TASK: Your task is to copy each line of the listing that contains the word "intact".

INPUT DATA:
Calculated properties

GeH4/α-Al2O3(0001) (clean surface), coverage 0.73 per nm², intact by HSE06-D3//r2SCAN+rVV10 (remark: not checked against measurements) => adsorption energy E_ads (negative = exothermic) -0.64 eV
bare TiN(100), reaction [C4H9O3P]H* + Ru(EtCp)2 → [C4H9O3P]Ru(EtCp)* + EtCpH (Ru(EtCp)2 = bis(ethylcyclopentadienyl)ruthenium) at a full inhibitor layer of butylphosphonic acid (bound by BuPO3H2 → PC4H10O3* + ½ H2; 5.6 per nm²), 1.78 nm² cell by r2SCAN+rVV10 (remark: not checked against measurements; from a constrained structure, not a true saddle; its electronic state is in doubt) => activation barrier from the adsorbed state 9.31 eV
product complex for the gas-phase ligand-exchange reaction B(CH3)3 + AlCl3 → BCl(CH3)2 + Al(CH3)Cl2, singlet by ωB97X-D3(BJ) => Al–C separation for the bond created by the reaction 1.94 Å, aluminum-carbon bond order from Mayer analysis for the bond that the reaction forms 1.11
V⁺ + H + 2e⁻ channel of gas-phase VH electron ionization by B2GP-PLYP-D3(BJ)//ωB97X-D3(BJ) (remark: not checked against measurements) => thermochemical reaction threshold ΔE(0 K) 8.96 eV
Ga dangling bond with two As and one O back-bond near the Al2O3/Ga-terminated GaAs(001) interface, 0.8 Å into the GaAs from interface 1, the upper cation-terminated (001) face of GaAs against Al2O3, total charge 0, reaction: Ga• + H2 → Ga-H + H by HISS (remark: one path at one site in one model; the released atom ends up bonded, not free; not checked against measurements) => energy of the initial state with respect to the neutral dangling bond plus free H2 0.48 eV, transition-state energy relative to the isolated neutral dangling bond and gas-phase H2 1.27 eV, final-state energy on the reaction path, measured from the unreacted neutral dangling bond and isolated H2 0.22 eV, ΔE_rxn (separated reactants → separated products) 1.29 eV
adsorbed N2O on Si(111):H with every surface Si site bearing one H, coverage 0.87 per nm², intact by r2SCAN+rVV10 (remark: not checked against measurements; at best metastable, as a reacted form is lower in r2SCAN+rVV10) => adsorption energy E_ads (negative = exothermic) -0.14 eV
BN (space group F-43m), C on N's site next to a vacancy of B, in its lowest form at each charge by HSE (remark: not checked against measurements) => lowest principal elastic dipole moment at charge -2 and EF = Ev (positive sign: defect expands the lattice) -5.7 eV, elastic dipole tensor, middle principal component, q = -2, EF at VBM, positive if the defect expands the lattice 15.0 eV, maximum eigenvalue of the elastic dipole tensor Pij for q = -2 and EF = E_VBM (positive = expansive) 15.0 eV
zinc-blende GaP (space group F-43m), interstitial Al, in the lowest form on its migration path by r²SCAN (remark: a rival form or path lies close; not checked against measurements) => lowest principal elastic dipole moment at charge +1 and EF = Ev (positive sign: defect expands the lattice) 8.8 eV, elastic dipole tensor, middle principal component, q = +1, EF at VBM, positive if the defect expands the lattice 11.2 eV, maximum eigenvalue of the elastic dipole tensor Pij for q = +1 and EF = E_VBM (positive = expansive) 11.2 eV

SOLUTION FOR THIS EXERCISE:
GeH4/α-Al2O3(0001) (clean surface), coverage 0.73 per nm², intact by HSE06-D3//r2SCAN+rVV10 (remark: not checked against measurements) => adsorption energy E_ads (negative = exothermic) -0.64 eV
adsorbed N2O on Si(111):H with every surface Si site bearing one H, coverage 0.87 per nm², intact by r2SCAN+rVV10 (remark: not checked against measurements; at best metastable, as a reacted form is lower in r2SCAN+rVV10) => adsorption energy E_ads (negative = exothermic) -0.14 eV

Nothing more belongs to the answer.